## Problem details
Using the records below, write out again exactly the lines that begin at the line containing "Within ML-r2SCAN with" and end at the line containing "Within ML-DFT (r2SCAN), Pb", and no other lines.

## Dataset
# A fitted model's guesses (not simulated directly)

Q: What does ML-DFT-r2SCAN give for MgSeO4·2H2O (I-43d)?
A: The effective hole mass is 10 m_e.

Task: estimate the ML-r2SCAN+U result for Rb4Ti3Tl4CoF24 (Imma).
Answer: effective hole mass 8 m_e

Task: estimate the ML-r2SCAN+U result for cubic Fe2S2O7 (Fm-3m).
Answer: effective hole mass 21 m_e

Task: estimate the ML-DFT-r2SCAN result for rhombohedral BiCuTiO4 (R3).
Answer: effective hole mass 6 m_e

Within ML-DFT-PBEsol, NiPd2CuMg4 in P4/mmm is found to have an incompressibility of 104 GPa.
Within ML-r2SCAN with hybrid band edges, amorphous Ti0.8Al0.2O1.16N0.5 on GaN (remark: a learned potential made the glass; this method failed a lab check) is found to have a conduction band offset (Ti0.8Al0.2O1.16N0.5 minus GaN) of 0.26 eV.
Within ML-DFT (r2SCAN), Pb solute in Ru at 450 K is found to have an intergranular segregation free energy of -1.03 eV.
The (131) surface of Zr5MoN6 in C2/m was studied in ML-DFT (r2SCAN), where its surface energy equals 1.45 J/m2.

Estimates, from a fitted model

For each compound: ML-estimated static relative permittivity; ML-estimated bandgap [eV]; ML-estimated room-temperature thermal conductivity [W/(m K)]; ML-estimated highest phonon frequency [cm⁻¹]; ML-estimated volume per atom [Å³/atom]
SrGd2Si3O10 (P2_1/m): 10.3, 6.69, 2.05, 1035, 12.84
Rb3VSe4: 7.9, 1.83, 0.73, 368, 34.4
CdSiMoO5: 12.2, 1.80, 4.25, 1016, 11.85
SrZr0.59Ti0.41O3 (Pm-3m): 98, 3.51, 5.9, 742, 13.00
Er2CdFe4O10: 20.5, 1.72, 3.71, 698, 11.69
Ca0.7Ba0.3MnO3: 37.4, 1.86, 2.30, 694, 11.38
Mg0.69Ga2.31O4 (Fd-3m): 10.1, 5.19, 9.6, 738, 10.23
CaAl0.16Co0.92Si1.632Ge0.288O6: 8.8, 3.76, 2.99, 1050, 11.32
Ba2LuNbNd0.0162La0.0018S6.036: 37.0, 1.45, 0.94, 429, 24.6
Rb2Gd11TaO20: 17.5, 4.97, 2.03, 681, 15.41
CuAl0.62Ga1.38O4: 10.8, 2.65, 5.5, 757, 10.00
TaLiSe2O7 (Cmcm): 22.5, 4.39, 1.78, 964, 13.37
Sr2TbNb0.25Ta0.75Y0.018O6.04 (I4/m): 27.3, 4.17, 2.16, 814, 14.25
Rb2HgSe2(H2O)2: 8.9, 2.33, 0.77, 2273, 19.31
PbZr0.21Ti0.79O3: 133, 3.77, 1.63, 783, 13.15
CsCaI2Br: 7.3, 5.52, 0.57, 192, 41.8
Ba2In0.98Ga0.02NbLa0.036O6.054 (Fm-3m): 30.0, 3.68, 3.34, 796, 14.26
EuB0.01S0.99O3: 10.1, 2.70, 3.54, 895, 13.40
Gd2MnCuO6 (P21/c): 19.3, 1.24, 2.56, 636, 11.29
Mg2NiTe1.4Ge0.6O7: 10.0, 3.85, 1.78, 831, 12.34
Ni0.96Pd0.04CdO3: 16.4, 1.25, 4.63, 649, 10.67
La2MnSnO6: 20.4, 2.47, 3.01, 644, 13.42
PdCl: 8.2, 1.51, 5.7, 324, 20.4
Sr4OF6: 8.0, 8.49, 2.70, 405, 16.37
==
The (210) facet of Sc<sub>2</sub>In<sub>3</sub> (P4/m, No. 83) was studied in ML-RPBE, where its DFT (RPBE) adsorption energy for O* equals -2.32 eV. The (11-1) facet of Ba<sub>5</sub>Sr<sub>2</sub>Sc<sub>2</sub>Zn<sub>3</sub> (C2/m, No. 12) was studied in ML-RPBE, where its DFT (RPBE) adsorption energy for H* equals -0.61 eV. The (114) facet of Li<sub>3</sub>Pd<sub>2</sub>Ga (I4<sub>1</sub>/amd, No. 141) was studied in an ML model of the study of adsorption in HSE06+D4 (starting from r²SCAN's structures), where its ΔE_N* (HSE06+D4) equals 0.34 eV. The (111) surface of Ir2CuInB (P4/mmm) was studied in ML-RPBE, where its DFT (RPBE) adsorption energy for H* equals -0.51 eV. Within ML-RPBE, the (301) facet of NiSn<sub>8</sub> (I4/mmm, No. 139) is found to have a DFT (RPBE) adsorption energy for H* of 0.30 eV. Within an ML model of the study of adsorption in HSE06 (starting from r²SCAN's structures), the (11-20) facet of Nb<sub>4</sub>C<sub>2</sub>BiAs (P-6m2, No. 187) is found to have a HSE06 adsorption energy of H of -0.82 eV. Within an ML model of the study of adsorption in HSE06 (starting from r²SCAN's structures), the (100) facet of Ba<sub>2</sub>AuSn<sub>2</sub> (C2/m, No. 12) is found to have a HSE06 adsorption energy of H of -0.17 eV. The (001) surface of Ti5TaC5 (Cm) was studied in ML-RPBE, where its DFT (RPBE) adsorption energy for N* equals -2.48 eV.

## Exercise output
Within ML-r2SCAN with hybrid band edges, amorphous Ti0.8Al0.2O1.16N0.5 on GaN (remark: a learned potential made the glass; this method failed a lab check) is found to have a conduction band offset (Ti0.8Al0.2O1.16N0.5 minus GaN) of 0.26 eV.
Within ML-DFT (r2SCAN), Pb solute in Ru at 450 K is found to have an intergranular segregation free energy of -1.03 eV.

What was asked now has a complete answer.